The problem: Return every line of the data below that includes the string "values".

*** Data for this task

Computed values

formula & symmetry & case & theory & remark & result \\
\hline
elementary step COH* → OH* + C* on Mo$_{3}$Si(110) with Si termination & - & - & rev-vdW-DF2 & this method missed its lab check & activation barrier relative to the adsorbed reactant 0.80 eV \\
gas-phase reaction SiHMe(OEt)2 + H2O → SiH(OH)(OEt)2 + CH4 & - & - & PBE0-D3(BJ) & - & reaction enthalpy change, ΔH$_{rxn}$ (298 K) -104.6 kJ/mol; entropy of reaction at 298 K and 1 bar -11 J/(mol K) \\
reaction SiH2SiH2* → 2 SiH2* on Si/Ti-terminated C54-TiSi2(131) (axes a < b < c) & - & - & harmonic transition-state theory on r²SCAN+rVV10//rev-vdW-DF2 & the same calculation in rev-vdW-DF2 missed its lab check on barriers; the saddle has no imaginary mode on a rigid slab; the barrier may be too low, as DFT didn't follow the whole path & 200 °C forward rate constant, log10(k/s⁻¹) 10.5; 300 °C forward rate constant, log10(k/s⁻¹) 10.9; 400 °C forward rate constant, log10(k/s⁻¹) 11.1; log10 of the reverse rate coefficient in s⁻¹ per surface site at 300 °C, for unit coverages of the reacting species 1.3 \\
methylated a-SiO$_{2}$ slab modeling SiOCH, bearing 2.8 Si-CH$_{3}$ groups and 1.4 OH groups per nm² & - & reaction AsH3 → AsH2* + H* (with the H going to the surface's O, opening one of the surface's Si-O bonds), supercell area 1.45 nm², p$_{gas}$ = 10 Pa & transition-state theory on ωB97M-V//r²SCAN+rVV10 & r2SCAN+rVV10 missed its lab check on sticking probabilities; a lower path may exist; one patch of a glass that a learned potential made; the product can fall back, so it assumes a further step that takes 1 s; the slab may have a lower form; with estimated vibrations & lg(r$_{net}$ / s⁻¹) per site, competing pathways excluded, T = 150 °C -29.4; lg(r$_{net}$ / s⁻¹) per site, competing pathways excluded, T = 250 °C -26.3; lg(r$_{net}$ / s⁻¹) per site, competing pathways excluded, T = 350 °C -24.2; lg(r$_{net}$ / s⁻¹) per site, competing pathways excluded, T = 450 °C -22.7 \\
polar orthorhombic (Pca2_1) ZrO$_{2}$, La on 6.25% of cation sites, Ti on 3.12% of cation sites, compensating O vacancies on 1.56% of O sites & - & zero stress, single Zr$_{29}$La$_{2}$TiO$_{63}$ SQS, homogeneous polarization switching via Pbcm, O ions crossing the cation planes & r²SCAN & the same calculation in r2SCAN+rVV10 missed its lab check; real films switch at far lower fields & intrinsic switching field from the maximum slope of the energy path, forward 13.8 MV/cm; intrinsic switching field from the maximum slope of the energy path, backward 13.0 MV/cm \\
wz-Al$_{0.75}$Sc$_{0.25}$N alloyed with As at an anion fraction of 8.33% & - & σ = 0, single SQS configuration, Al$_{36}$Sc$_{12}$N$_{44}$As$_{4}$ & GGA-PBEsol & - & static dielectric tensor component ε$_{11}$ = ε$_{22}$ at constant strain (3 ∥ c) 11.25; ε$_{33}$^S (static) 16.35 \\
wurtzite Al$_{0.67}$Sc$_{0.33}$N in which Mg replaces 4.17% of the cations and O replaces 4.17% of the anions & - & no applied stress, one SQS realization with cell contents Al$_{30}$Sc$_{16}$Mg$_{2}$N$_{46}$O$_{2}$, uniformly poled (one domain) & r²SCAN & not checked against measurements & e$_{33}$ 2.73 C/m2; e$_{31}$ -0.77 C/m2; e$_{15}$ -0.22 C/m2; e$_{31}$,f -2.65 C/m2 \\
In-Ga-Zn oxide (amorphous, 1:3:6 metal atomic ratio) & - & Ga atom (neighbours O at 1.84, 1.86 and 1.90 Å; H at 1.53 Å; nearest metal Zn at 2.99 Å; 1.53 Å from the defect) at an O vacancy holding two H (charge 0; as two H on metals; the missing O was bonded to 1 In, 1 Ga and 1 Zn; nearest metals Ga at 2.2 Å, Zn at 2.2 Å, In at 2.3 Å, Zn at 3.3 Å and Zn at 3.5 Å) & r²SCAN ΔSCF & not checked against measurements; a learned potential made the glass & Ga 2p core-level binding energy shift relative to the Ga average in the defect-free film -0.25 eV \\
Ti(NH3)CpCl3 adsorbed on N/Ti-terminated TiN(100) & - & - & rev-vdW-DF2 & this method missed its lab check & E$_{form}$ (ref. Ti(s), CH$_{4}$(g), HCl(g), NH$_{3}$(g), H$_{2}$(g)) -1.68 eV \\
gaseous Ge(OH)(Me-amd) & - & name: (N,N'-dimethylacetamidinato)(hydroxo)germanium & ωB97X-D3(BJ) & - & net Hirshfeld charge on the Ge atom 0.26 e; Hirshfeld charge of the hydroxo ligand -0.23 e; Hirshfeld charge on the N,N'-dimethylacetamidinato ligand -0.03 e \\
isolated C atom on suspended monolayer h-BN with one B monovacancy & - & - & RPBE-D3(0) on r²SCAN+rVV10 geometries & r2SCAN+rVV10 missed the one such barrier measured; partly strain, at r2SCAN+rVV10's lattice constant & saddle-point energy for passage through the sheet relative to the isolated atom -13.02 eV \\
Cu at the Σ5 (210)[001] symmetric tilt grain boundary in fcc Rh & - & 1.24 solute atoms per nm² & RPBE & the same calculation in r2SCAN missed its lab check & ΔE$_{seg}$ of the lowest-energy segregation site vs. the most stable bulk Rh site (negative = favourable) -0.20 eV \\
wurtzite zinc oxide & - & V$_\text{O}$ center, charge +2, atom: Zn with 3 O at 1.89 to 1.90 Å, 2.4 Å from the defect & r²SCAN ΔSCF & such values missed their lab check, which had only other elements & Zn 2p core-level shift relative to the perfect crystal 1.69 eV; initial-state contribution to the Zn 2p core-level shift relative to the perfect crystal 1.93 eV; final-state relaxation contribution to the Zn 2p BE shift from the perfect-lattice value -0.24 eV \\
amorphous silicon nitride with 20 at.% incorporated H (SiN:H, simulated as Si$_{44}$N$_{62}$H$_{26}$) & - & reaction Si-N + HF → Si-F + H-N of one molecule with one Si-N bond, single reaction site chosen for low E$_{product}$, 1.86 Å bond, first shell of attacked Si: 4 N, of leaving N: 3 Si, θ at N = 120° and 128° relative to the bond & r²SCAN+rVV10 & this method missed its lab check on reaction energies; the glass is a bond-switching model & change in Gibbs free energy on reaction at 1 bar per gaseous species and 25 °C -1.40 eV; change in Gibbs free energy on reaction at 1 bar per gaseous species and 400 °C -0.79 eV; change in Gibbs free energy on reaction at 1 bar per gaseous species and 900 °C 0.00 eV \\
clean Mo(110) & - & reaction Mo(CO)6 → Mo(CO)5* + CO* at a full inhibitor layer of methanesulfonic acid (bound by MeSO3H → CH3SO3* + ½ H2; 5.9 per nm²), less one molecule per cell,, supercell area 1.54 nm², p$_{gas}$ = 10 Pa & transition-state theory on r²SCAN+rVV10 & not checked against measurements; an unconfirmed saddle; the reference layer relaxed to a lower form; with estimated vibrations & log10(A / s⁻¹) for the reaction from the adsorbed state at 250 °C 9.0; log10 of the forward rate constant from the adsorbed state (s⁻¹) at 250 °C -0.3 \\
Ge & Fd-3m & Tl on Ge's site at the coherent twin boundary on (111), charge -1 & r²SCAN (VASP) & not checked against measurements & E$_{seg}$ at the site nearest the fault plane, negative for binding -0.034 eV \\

******

Exercise solution:
Computed values
wurtzite zinc oxide & - & V$_\text{O}$ center, charge +2, atom: Zn with 3 O at 1.89 to 1.90 Å, 2.4 Å from the defect & r²SCAN ΔSCF & such values missed their lab check, which had only other elements & Zn 2p core-level shift relative to the perfect crystal 1.69 eV; initial-state contribution to the Zn 2p core-level shift relative to the perfect crystal 1.93 eV; final-state relaxation contribution to the Zn 2p BE shift from the perfect-lattice value -0.24 eV \\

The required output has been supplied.